• [What is needed] Copy all lines containing the string "structures" from the records below.

[Stored items]
□ □ □ □ □

Relaxed structures from a DFT study of the (10-13) twin boundary in WC-type TaN

They can include metastable forms and reference structures, such as a clean host or a free molecule. Learned potentials proposed many of the starting structures, and made any amorphous part.

One form of the boundary (TaN), relaxed in r2SCAN:
{"group": "Cmc2_1", "cell": {"a": 2.937, "b": 16.313, "c": 25.808}, "sites": [["N", "4a", 0, 0.0313, 0.235], ["N", "4a", 0, 0.0801, 0.1254], ["N", "4a", 0, 0.0872, 0.3443], ["N", "4a", 0, 0.1403, 0.0199], ["N", "4a", 0, 0.15, 0.4501], ["N", "4a", 0, 0.2025, 0.9165], ["N", "4a", 0, 0.2129, 0.5541], ["N", "4a", 0, 0.2621, 0.8129], ["N", "4a", 0, 0.2739, 0.6549], ["N", "4a", 0, 0.3697, 0.1871], ["N", "4a", 0, 0.3767, 0.283], ["N", "4a", 0, 0.4331, 0.09], ["N", "4a", 0, 0.4438, 0.3809], ["N", "4a", 0, 0.4946, 0.9853], ["Ta", "4a", 0, 0.0123, 0.0499], ["Ta", "4a", 0, 0.0494, 0.6554], ["Ta", "4a", 0, 0.0741, 0.9452], ["Ta", "4a", 0, 0.1363, 0.8418], ["Ta", "4a", 0, 0.1607, 0.2733], ["Ta", "4a", 0, 0.192, 0.7347], ["Ta", "4a", 0, 0.2175, 0.3759], ["Ta", "4a", 0, 0.2795, 0.4799], ["Ta", "4a", 0, 0.3017, 0.1186], ["Ta", "4a", 0, 0.3415, 0.584], ["Ta", "4a", 0, 0.3668, 0.0143], ["Ta", "4a", 0, 0.4005, 0.6891], ["Ta", "4a", 0, 0.4297, 0.9086], ["Ta", "4a", 0, 0.4923, 0.7998]]}

One form of the boundary (TaN), relaxed in r2SCAN:
{"group": "Cmc2_1", "cell": {"a": 2.937, "b": 16.313, "c": 26.283}, "sites": [["N", "4a", 0, 0.0156, 0.5023], ["N", "4a", 0, 0.0501, 0.9027], ["N", "4a", 0, 0.0765, 0.6046], ["N", "4a", 0, 0.1296, 0.8001], ["N", "4a", 0, 0.1379, 0.7041], ["N", "4a", 0, 0.2167, 0.1741], ["N", "4a", 0, 0.2518, 0.3377], ["N", "4a", 0, 0.2772, 0.0716], ["N", "4a", 0, 0.3086, 0.4357], ["N", "4a", 0, 0.3392, 0.969], ["N", "4a", 0, 0.3692, 0.5375], ["N", "4a", 0, 0.3918, 0.8692], ["N", "4a", 0, 0.4313, 0.6358], ["N", "4a", 0, 0.435, 0.7758], ["Ta", "4a", 0, 0.0256, 0.757], ["Ta", "4a", 0, 0.0801, 0.4267], ["Ta", "4a", 0, 0.1353, 0.3116], ["Ta", "4a", 0, 0.1434, 0.531], ["Ta", "4a", 0, 0.1473, 0.1008], ["Ta", "4a", 0, 0.2061, 0.6343], ["Ta", "4a", 0, 0.2104, 0.9981], ["Ta", "4a", 0, 0.2693, 0.8962], ["Ta", "4a", 0, 0.3016, 0.2553], ["Ta", "4a", 0, 0.3691, 0.7063], ["Ta", "4a", 0, 0.3746, 0.3604], ["Ta", "4a", 0, 0.4353, 0.4628], ["Ta", "4a", 0, 0.4406, 0.1666], ["Ta", "4a", 0, 0.4971, 0.565]]}

One form of the boundary (TaN), relaxed in r2SCAN:
{"group": "Cmc2_1", "cell": {"a": 2.937, "b": 16.313, "c": 24.217}, "sites": [["N", "4a", 0, 0.0229, 0.4037], ["N", "4a", 0, 0.0829, 0.5176], ["N", "4a", 0, 0.1488, 0.6235], ["N", "4a", 0, 0.1985, 0.2687], ["N", "4a", 0, 0.2075, 0.0846], ["N", "4a", 0, 0.2699, 0.9789], ["N", "4a", 0, 0.3207, 0.3375], ["N", "4a", 0, 0.3317, 0.8736], ["N", "4a", 0, 0.3597, 0.2266], ["N", "4a", 0, 0.3769, 0.4424], ["N", "4a", 0, 0.4376, 0.5549], ["N", "4a", 0, 0.4823, 0.7836], ["N", "4a", 0, 0.4902, 0.668], ["Ta", "4a", 0, 0.0351, 0.7318], ["Ta", "4a", 0, 0.0838, 0.1221], ["Ta", "4a", 0, 0.0999, 0.3245], ["Ta", "4a", 0, 0.1413, 0.01], ["Ta", "4a", 0, 0.1496, 0.437], ["Ta", "4a", 0, 0.2031, 0.7753], ["Ta", "4a", 0, 0.2041, 0.8991], ["Ta", "4a", 0, 0.2133, 0.5469], ["Ta", "4a", 0, 0.2685, 0.1594], ["Ta", "4a", 0, 0.3731, 0.7214], ["Ta", "4a", 0, 0.4332, 0.0873], ["Ta", "4a", 0, 0.4427, 0.3589], ["Ta", "4a", 0, 0.496, 0.9734]]}

The boundary's supercell (84 N and 84 Ta atoms), relaxed in r2SCAN:
168
Lattice="8.8095 0 0 4.4048 8.1564 0 0 0 25.8079" pbc="T T T"
Ta 5.873 5.984 0.369
Ta 8.81 5.984 0.369
Ta 11.746 5.984 0.369
N 2.936 2.29 0.514
N 5.873 2.29 0.514
N 8.809 2.29 0.514
Ta 2.936 0.201 1.289
Ta 5.873 0.201 1.289
Ta 8.81 0.201 1.289
N 4.405 4.684 1.395
N 7.341 4.684 1.394
N 10.278 4.684 1.395
Ta 1.468 2.586 2.169
Ta 4.405 2.586 2.169
Ta 7.341 2.586 2.169
N 5.873 7.066 2.324
N 8.81 7.066 2.324
N 11.746 7.066 2.324
Ta 2.937 4.922 3.06
Ta 5.873 4.922 3.06
Ta 8.809 4.922 3.06
N 2.936 1.307 3.236
N 5.873 1.307 3.236
N 8.81 1.307 3.236
N 4.405 3.691 3.996
N 7.341 3.691 3.996
N 10.278 3.691 3.996
Ta 4.405 7.351 4.011
Ta 7.341 7.351 4.011
Ta 10.278 7.351 4.012
N 5.873 6.032 4.828
N 8.809 6.032 4.828
N 11.746 6.032 4.828
Ta 1.468 1.625 4.882
Ta 4.405 1.625 4.881
Ta 7.341 1.625 4.881
N 2.936 0.508 6.064
N 5.873 0.508 6.065
N 8.81 0.508 6.064
Ta 4.404 5.022 6.056
Ta 7.341 5.024 6.057
Ta 10.278 5.02 6.056
Ta 2.937 2.62 7.054
Ta 5.873 2.619 7.054
Ta 8.809 2.62 7.054
N 5.873 6.144 7.303
N 8.809 6.144 7.303
N 11.746 6.144 7.303
Ta 1.468 0.123 7.736
Ta 4.405 0.124 7.736
Ta 7.341 0.124 7.736
N 4.405 3.879 8.076
N 7.341 3.879 8.077
N 10.278 3.879 8.075
Ta 4.405 5.932 8.82
Ta 7.341 5.932 8.82
Ta 10.278 5.932 8.819
N 2.936 1.421 8.885
N 5.873 1.421 8.885
N 8.81 1.421 8.885
Ta 2.937 3.547 9.7
Ta 5.873 3.547 9.7
Ta 8.81 3.547 9.7
N 5.873 7.239 9.83
N 8.81 7.239 9.83
N 11.746 7.239 9.83
Ta 1.468 1.145 10.544
Ta 4.405 1.145 10.544
Ta 7.341 1.145 10.544
N 4.405 4.853 10.75
N 7.341 4.853 10.75
N 10.278 4.853 10.749
Ta 4.405 6.947 11.488
Ta 7.341 6.947 11.488
Ta 10.278 6.947 11.488
N 2.937 2.446 11.617
N 5.873 2.446 11.617
N 8.81 2.446 11.617
Ta 2.937 4.559 12.383
Ta 5.873 4.559 12.383
Ta 8.81 4.559 12.383
N 1.468 0.087 12.526
N 4.405 0.087 12.526
N 7.341 0.087 12.526
Ta 1.468 2.172 13.273
Ta 4.405 2.172 13.273
Ta 7.341 2.172 13.273
N 4.405 5.866 13.418
N 7.341 5.866 13.418
N 10.278 5.866 13.418
Ta 4.405 7.956 14.193
Ta 7.341 7.956 14.193
Ta 10.278 7.956 14.193
N 2.937 3.473 14.298
N 5.873 3.473 14.298
N 8.81 3.473 14.298
Ta 5.873 5.57 15.073
Ta 8.81 5.57 15.073
Ta 11.746 5.57 15.073
N 1.468 1.09 15.228
N 4.405 1.09 15.228
N 7.341 1.09 15.228
Ta 4.405 3.234 15.964
Ta 7.341 3.234 15.964
Ta 10.278 3.234 15.964
N 4.405 6.85 16.14
N 7.341 6.85 16.14
N 10.278 6.85 16.14
Ta 2.937 0.805 16.916
Ta 5.873 0.805 16.915
Ta 8.81 0.805 16.915
N 2.937 4.465 16.9
N 5.873 4.466 16.9
N 8.81 4.465 16.9
N 1.468 2.124 17.732
N 4.405 2.124 17.732
N 7.341 2.124 17.732
Ta 5.873 6.531 17.785
Ta 8.81 6.531 17.785
Ta 11.746 6.531 17.785
Ta 2.937 3.136 18.96
Ta 5.873 3.133 18.961
Ta 8.81 3.134 18.96
N 4.405 7.649 18.968
N 7.341 7.648 18.968
N 10.278 7.649 18.968
Ta 4.406 5.537 19.958
Ta 7.341 5.537 19.958
Ta 10.277 5.537 19.958
N 1.468 2.013 20.207
N 4.405 2.013 20.207
N 7.341 2.013 20.207
Ta 5.873 8.033 20.64
Ta 8.81 8.033 20.64
Ta 11.746 8.033 20.64
N 2.937 4.277 20.979
N 5.873 4.277 20.981
N 8.81 4.277 20.98
Ta 2.936 2.225 21.723
Ta 5.873 2.225 21.724
Ta 8.81 2.225 21.724
N 4.404 6.736 21.789
N 7.341 6.736 21.788
N 10.278 6.736 21.789
Ta 4.405 4.609 22.604
Ta 7.341 4.609 22.604
Ta 10.278 4.609 22.603
N 1.468 0.918 22.734
N 4.405 0.918 22.734
N 7.341 0.918 22.734
Ta 5.873 7.011 23.448
Ta 8.81 7.011 23.448
Ta 11.746 7.011 23.448
N 2.936 3.304 23.653
N 5.873 3.304 23.653
N 8.81 3.304 23.653
Ta 2.936 1.209 24.392
Ta 5.873 1.209 24.392
Ta 8.81 1.209 24.392
N 4.405 5.71 24.521
N 7.341 5.71 24.521
N 10.278 5.71 24.521
Ta 4.405 3.597 25.287
Ta 7.341 3.597 25.287
Ta 10.278 3.597 25.287
N 5.873 8.069 25.43
N 8.81 8.069 25.43
N 11.746 8.069 25.43

The cleaved cell (28 N and 28 Ta atoms), relaxed in r2SCAN:
56
Lattice="2.9365 0 0 1.4683 8.1564 0 0 0 38.8079" pbc="T T F"
N 2.937 3.992 6.351
Ta 1.469 4.895 7.192
Ta 2.937 2.488 7.956
N 2.937 6.302 8.186
Ta 1.469 0.17 8.819
N 1.469 3.856 9.015
Ta 1.469 5.98 9.781
N 2.937 1.491 9.911
Ta 2.937 3.575 10.664
N 2.937 7.281 10.821
Ta 1.469 1.198 11.55
N 1.469 4.88 11.714
Ta 1.469 6.982 12.472
N 2.937 2.497 12.598
Ta 2.937 4.599 13.361
N 1.469 0.124 13.512
Ta 1.469 2.216 14.264
N 1.469 5.905 14.397
Ta 1.469 7.996 15.179
N 2.937 3.518 15.279
Ta 2.937 5.612 16.056
N 1.469 1.133 16.211
Ta 1.469 3.278 16.948
N 1.469 6.893 17.123
Ta 2.937 0.849 17.9
N 2.937 4.51 17.885
N 1.469 2.169 18.716
Ta 2.937 6.576 18.771
Ta 2.937 3.176 19.944
N 1.469 7.691 19.953
Ta 1.469 5.578 20.942
N 1.469 2.053 21.19
Ta 2.937 8.073 21.627
N 2.937 4.319 21.963
Ta 2.937 2.266 22.705
N 1.469 6.774 22.776
Ta 1.469 4.649 23.588
N 1.469 0.954 23.714
Ta 2.937 7.045 24.438
N 2.937 3.346 24.635
Ta 2.937 1.249 25.364
N 1.469 5.746 25.52
Ta 1.469 3.644 26.269
N 2.937 8.098 26.4
Ta 2.937 6.012 27.193
N 2.937 2.337 27.285
Ta 2.937 0.226 28.051
N 1.469 4.734 28.242
Ta 1.469 2.634 28.916
N 2.937 7.115 29.125
N 2.937 1.336 29.88
Ta 2.937 4.96 29.993
N 1.469 3.646 30.783
Ta 1.469 7.48 30.782
Ta 1.469 1.678 31.597
N 2.937 0.772 32.457

The cleaved cell (28 N and 28 Ta atoms), relaxed in r2SCAN:
56
Lattice="2.9365 0 0 1.4683 8.1564 0 0 0 38.8079" pbc="T T F"
Ta 1.443 1.886 6.614
N 2.911 3.469 6.681
N 2.911 0.682 7.71
Ta 1.443 4.704 7.794
N 2.911 6.101 8.736
Ta 2.911 2.565 8.787
Ta 1.443 0.125 9.327
N 1.443 3.875 9.759
Ta 1.443 5.936 10.372
N 2.911 1.407 10.577
Ta 2.911 3.548 11.371
N 2.911 7.226 11.396
Ta 1.443 1.131 12.183
N 1.443 4.856 12.363
Ta 1.443 6.934 13.091
N 2.911 2.438 13.257
Ta 2.911 4.561 14.017
N 1.443 0.074 14.142
Ta 1.443 2.166 14.905
N 1.443 5.865 15.036
Ta 1.443 7.948 15.813
N 2.911 3.471 15.924
Ta 2.911 5.568 16.7
N 1.443 1.084 16.85
Ta 1.443 3.232 17.591
N 1.443 6.848 17.763
Ta 2.911 0.802 18.539
N 2.911 4.465 18.527
N 1.443 2.121 19.357
Ta 2.911 6.53 19.412
Ta 2.911 3.129 20.586
N 1.443 7.646 20.592
Ta 1.443 5.531 21.584
N 1.443 2.011 21.832
Ta 2.911 8.031 22.262
N 2.911 4.275 22.609
Ta 2.911 2.224 23.349
N 1.443 6.731 23.409
Ta 1.443 4.6 24.236
N 1.443 0.916 24.351
Ta 2.911 7.007 25.062
N 2.911 3.302 25.295
Ta 2.911 1.214 26.007
N 1.443 5.697 26.139
Ta 1.443 3.585 26.952
N 2.911 8.067 27.014
Ta 2.911 5.966 27.783
N 2.911 2.307 27.99
Ta 2.911 0.211 28.653
N 1.443 4.697 28.866
N 2.911 7.069 29.615
Ta 1.443 2.534 29.739
N 2.911 1.22 30.524
Ta 2.911 5.057 30.519
Ta 1.443 7.41 31.334
N 2.911 6.504 32.194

□ □ □ □ □

• [Exercise response]
Relaxed structures from a DFT study of the (10-13) twin boundary in WC-type TaN
They can include metastable forms and reference structures, such as a clean host or a free molecule. Learned potentials proposed many of the starting structures, and made any amorphous part.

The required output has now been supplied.